§ Brief
From the line containing "O 2.222 3.684 26.008" through the last line of the entries below, repeat each line word for word and leave out the rest.

§ Records provided
Relaxed structures from a DFT study of these cases:
- an O vacancy with added F near the interface of amorphous HfO2 on amorphous InGaZnO4
- an O vacancy near the interface of amorphous HfO2 on amorphous InGaZnO4

They can include metastable forms and reference structures, such as a clean host or a free molecule. Learned potentials proposed many of the starting structures, and made any amorphous part.

A periodic cell (Ga20Hf40In20O159Zn20), relaxed in r2SCAN:
259
Lattice="11 0 0 0 11 0 0 0 26.3517" pbc="T T T"
O 7.854 1.055 0.05
O 6.036 8.394 0.111
In 1.709 9.31 0.243
O 4.356 5.694 0.436
O 5.168 0.082 0.458
Ga 0.843 4.334 0.725
O 3.425 8.261 0.671
In 9.524 2.149 0.897
O 10.354 5.59 0.879
Zn 5.237 2.018 1
O 0.196 7.957 1.138
O 7.609 9.784 1.532
Zn 6.96 7.491 1.6
O 7.161 5.421 1.692
In 4.85 9.565 1.824
In 1.884 1.044 1.915
In 9.686 9.567 1.874
O 0.753 10.286 1.867
O 0.735 2.835 1.983
O 1.817 5.359 2.009
Zn 7.271 0.603 2.083
O 3.657 2.165 2.204
Ga 8.979 5.509 2.229
In 3.624 6.592 2.199
O 8.765 7.453 2.309
O 6.62 2.425 2.358
Ga 0.647 6.783 2.502
O 9.272 0.832 2.625
O 9.215 3.662 2.637
O 5.335 7.741 2.792
O 3.223 10.454 2.833
Zn 2.977 3.782 2.937
Zn 6.179 4.204 2.929
O 1.996 7.825 3.156
O 5.848 10.863 3.402
O 4.508 4.917 3.5
O 10.441 5.933 3.645
Ga 1.659 9.624 3.593
Zn 4.245 0.956 3.725
In 0.105 3.859 3.784
Zn 8.165 2.45 3.869
O 10.31 9.285 3.938
O 1.255 0.609 4.095
O 7.618 5.983 4.53
In 9.093 7.603 4.531
In 10.213 0.375 4.586
O 1.995 3.983 4.607
In 5.752 7.145 4.754
Ga 6.832 10.37 4.85
O 6.77 3.253 5.035
O 3.657 6.806 5.044
O 7.252 8.631 4.992
O 10.177 2.618 5.146
O 8.178 0.67 5.196
O 3.76 1.77 5.407
O 2.117 9.449 5.465
In 3.593 4.797 5.648
Ga 7.248 4.797 5.891
In 2.058 0.621 6.105
Zn 5.468 2.132 6.096
Ga 3.024 8.029 6.212
O 5.991 0.097 6.333
O 5.606 5.542 6.373
O 9.94 7.522 6.464
O 0.004 10.778 6.481
Zn 0.395 8.831 6.74
O 4.773 8.497 6.775
Ga 10.637 3.048 6.89
Ga 7.814 0.967 7.071
O 0.147 4.762 7.258
O 8.383 4.868 7.33
O 1.817 7.45 7.445
Ga 9.819 6.056 7.532
Ga 4.928 10.172 7.533
O 1.045 1.96 7.568
O 6.53 2.216 7.733
O 9.241 2.15 7.744
O 3.181 4.45 7.714
Zn 5.655 6.993 7.715
O 3.226 10.854 7.784
O 8.568 10.568 7.979
Zn 1.673 5.684 8.232
In 10.474 0.408 8.461
O 7.33 7.248 8.614
Zn 2.287 2.773 8.744
O 0.74 9.597 8.761
In 7.805 3.484 8.915
O 5.894 10.431 9.049
O 10.604 6.521 9.23
In 7.679 9.19 9.203
O 4.635 6.487 9.271
Ga 2.457 10.119 9.327
Ga 4.307 4.59 9.374
Zn 5.671 1.437 9.494
O 4.068 2.698 9.509
Ga 0.165 8.23 9.869
O 6.183 4.501 10.03
O 3.757 8.969 9.958
O 9.357 4.073 10.129
O 2.561 5.503 10.178
O 9.472 8.759 10.253
O 10.113 0.96 10.429
O 7.366 2.036 10.423
In 6.495 6.59 10.508
O 2.017 0.346 10.556
O 1.532 3.003 10.639
Ga 3.326 7.226 10.57
Ga 9.798 5.73 10.756
O 6.572 8.71 11.033
Ga 5.059 9.869 11.047
O 1.548 7.928 11.06
O 5.031 0.7 11.212
In 10.535 2.865 11.325
In 3.291 1.783 11.463
In 8.218 0.405 11.564
O 8.33 6.421 11.607
Zn 0.486 0.161 11.74
Ga 1.933 4.525 11.709
Zn 6.73 3.148 11.882
O 0.104 5.072 11.862
O 4.732 6.764 11.946
O 3.716 3.888 12.022
In 8.995 8.614 12.287
O 10.925 9.599 12.559
O 4.429 9.47 12.764
O 10.847 1.645 12.946
Ga 4.62 5.183 12.869
Ga 1.036 8.187 12.963
O 7.347 1.658 13.06
O 6.344 4.519 13.201
O 2.687 1.005 13.338
O 10.429 7.228 13.326
O 2.078 6.575 13.373
Zn 5.659 8.196 13.393
O 1.44 3.87 13.541
Zn 8 5.828 13.616
O 7.562 7.88 13.754
O 9.422 4.536 14.033
Hf 0.229 5.508 14.084
Zn 3.337 10.292 14.075
Hf 1.29 2.023 14.352
O 1.881 8.792 14.639
O 4.279 5.453 14.688
Hf 7.135 1.147 14.906
Zn 8.322 8.993 15.088
Hf 2.984 7.066 15.198
O 4.784 8.084 15.222
O 5.456 2.338 15.259
O 8.698 10.838 15.314
O 0.61 0.314 15.548
Hf 5.72 4.318 15.457
O 7.362 5.353 15.667
O 8.315 2.418 15.813
O 1.674 5.603 15.829
O 5.87 10.795 15.751
O 2.707 2.46 15.894
O 10.97 2.788 15.85
O 10.237 6.046 15.901
O 3.282 10.583 16.033
Hf 9.203 4.299 16.142
Hf 9.917 1.083 16.448
Hf 4.297 1.229 16.591
Hf 1.314 9.746 16.63
O 7.561 8.401 16.739
Hf 5.661 9.025 16.779
O 2.413 7.848 17.093
O 10.762 8.287 17.104
O 5.39 4.33 17.395
Hf 0.594 6.424 17.409
Hf 1.671 3.329 17.453
O 10.852 4.349 17.609
O 10.359 10.614 17.807
O 8.272 4.606 17.942
O 5.143 7.368 17.908
O 5.742 1.449 18.035
O 9.333 2.008 18.225
Hf 6.675 5.986 18.244
Hf 9.052 8.806 18.201
O 3.384 2.281 18.29
O 2.166 10.304 18.327
O 4.992 9.91 18.534
O 2.072 5.131 18.551
O 7.918 10.439 18.638
O 0.952 2.015 18.716
Hf 3.454 8.5 19.041
O 8.058 7.216 19.093
Hf 5.131 3.172 19.174
Hf 9.774 3.824 19.259
O 10.547 6.114 19.288
Hf 9.589 0.525 19.604
Hf 2.451 0.845 19.705
O 1.592 7.779 19.673
Hf 6.255 0.251 19.775
O 5.795 5.23 19.784
O 9.934 8.834 20.018
O 6.775 2.467 20.154
O 4.478 1.264 20.382
Hf 1.345 5.757 20.36
O 8.552 4.818 20.5
O 0.413 0.168 20.599
O 4.204 7.574 20.647
O 2.91 9.911 20.613
O 9.588 2.28 20.742
O 0.361 4.056 20.737
O 4.083 3.808 20.806
Hf 9.23 6.716 20.878
O 8.073 0.204 20.964
Hf 0.732 9.124 21.07
O 2.188 1.984 21.421
O 5.937 9.915 21.433
Hf 4.627 5.692 21.632
Hf 7.519 3.521 21.713
O 0.123 7.013 21.749
O 7.854 7.822 21.829
Hf 0.295 2.272 21.878
O 2.505 5.917 21.986
Hf 4.072 2.317 22.327
O 6.483 5.173 22.309
Hf 4.136 9.21 22.259
Hf 7.871 9.775 22.39
O 2.041 8.675 22.61
O 10.044 9.529 22.577
O 3.981 0.206 22.838
O 8.94 5.643 22.842
O 6.125 2.414 22.858
O 5.049 7.373 23.08
O 8.691 2.888 23.245
O 4.113 4.279 23.224
O 0.543 0.823 23.447
O 0.377 3.409 23.524
Hf 7.231 6.71 23.548
Hf 1.496 6.941 23.453
O 8.486 0.103 24.015
O 7.226 8.752 24.109
O 3.225 2.105 24.3
Hf 9.65 4.432 24.347
Hf 10.366 10.408 24.383
O 3.941 9.255 24.503
O 6.091 0.301 24.555
Hf 7.278 1.992 24.566
O 0.069 6.015 24.61
O 2.927 6.333 24.703
Hf 4.096 0.232 24.872
O 5.873 5.845 24.888
O 0.585 8.621 24.897
Hf 1.163 2.054 24.998
Hf 3.966 4.338 25.192
O 8.471 6.341 25.247
Hf 4.559 7.411 25.316
O 8.191 3.612 25.588
O 5.535 3.055 25.724
Hf 7.245 10.022 25.788
O 10.775 0.787 25.927
O 10.706 3.332 25.923
Hf 10.131 7.269 25.881
O 9.273 9.243 25.913
O 2.222 3.684 26.008
O 2.359 0.377 26.116
Zn 6.815 4.823 26.249

A periodic cell (Ga20Hf40In20O159Zn20, charge +2), relaxed in HSE06:
259
Lattice="11 0 0 0 11 0 0 0 26.3517" pbc="T T T"
O 7.93 1.08 0.05
O 6.099 8.408 0.065
In 1.753 9.339 0.241
O 4.391 5.722 0.435
O 5.231 0.086 0.466
Ga 0.86 4.35 0.714
O 3.475 8.306 0.665
O 10.356 5.573 0.805
In 9.591 2.128 0.942
Zn 5.289 2.021 1.034
O 0.253 7.96 1.127
Zn 7.029 7.506 1.55
O 7.658 9.797 1.508
O 7.21 5.424 1.706
In 4.917 9.593 1.838
In 1.923 1.061 1.939
O 1.869 5.412 1.936
In 9.735 9.584 1.867
O 0.815 10.291 1.865
O 0.781 2.858 1.984
Zn 7.33 0.593 2.136
O 3.688 2.183 2.201
Ga 9.035 5.499 2.205
In 3.674 6.648 2.177
O 8.833 7.46 2.254
O 6.641 2.402 2.447
Ga 0.712 6.803 2.494
O 9.337 0.785 2.615
O 9.254 3.644 2.651
O 5.415 7.76 2.729
Zn 2.992 3.826 2.847
O 3.28 10.49 2.799
Zn 6.253 4.221 2.969
O 2.05 7.842 3.156
O 4.547 4.957 3.469
O 5.9 10.843 3.458
O 10.496 5.924 3.585
Ga 1.748 9.652 3.57
Zn 4.31 0.979 3.716
In 0.136 3.852 3.802
Zn 8.185 2.489 3.948
O 10.345 9.282 3.915
O 1.275 0.625 4.093
O 2.039 4.081 4.519
O 7.737 5.974 4.497
In 9.153 7.611 4.476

§ Solution below
O 2.222 3.684 26.008
O 2.359 0.377 26.116
Zn 6.815 4.823 26.249

A periodic cell (Ga20Hf40In20O159Zn20, charge +2), relaxed in HSE06:
259
Lattice="11 0 0 0 11 0 0 0 26.3517" pbc="T T T"
O 7.93 1.08 0.05
O 6.099 8.408 0.065
In 1.753 9.339 0.241
O 4.391 5.722 0.435
O 5.231 0.086 0.466
Ga 0.86 4.35 0.714
O 3.475 8.306 0.665
O 10.356 5.573 0.805
In 9.591 2.128 0.942
Zn 5.289 2.021 1.034
O 0.253 7.96 1.127
Zn 7.029 7.506 1.55
O 7.658 9.797 1.508
O 7.21 5.424 1.706
In 4.917 9.593 1.838
In 1.923 1.061 1.939
O 1.869 5.412 1.936
In 9.735 9.584 1.867
O 0.815 10.291 1.865
O 0.781 2.858 1.984
Zn 7.33 0.593 2.136
O 3.688 2.183 2.201
Ga 9.035 5.499 2.205
In 3.674 6.648 2.177
O 8.833 7.46 2.254
O 6.641 2.402 2.447
Ga 0.712 6.803 2.494
O 9.337 0.785 2.615
O 9.254 3.644 2.651
O 5.415 7.76 2.729
Zn 2.992 3.826 2.847
O 3.28 10.49 2.799
Zn 6.253 4.221 2.969
O 2.05 7.842 3.156
O 4.547 4.957 3.469
O 5.9 10.843 3.458
O 10.496 5.924 3.585
Ga 1.748 9.652 3.57
Zn 4.31 0.979 3.716
In 0.136 3.852 3.802
Zn 8.185 2.489 3.948
O 10.345 9.282 3.915
O 1.275 0.625 4.093
O 2.039 4.081 4.519
O 7.737 5.974 4.497
In 9.153 7.611 4.476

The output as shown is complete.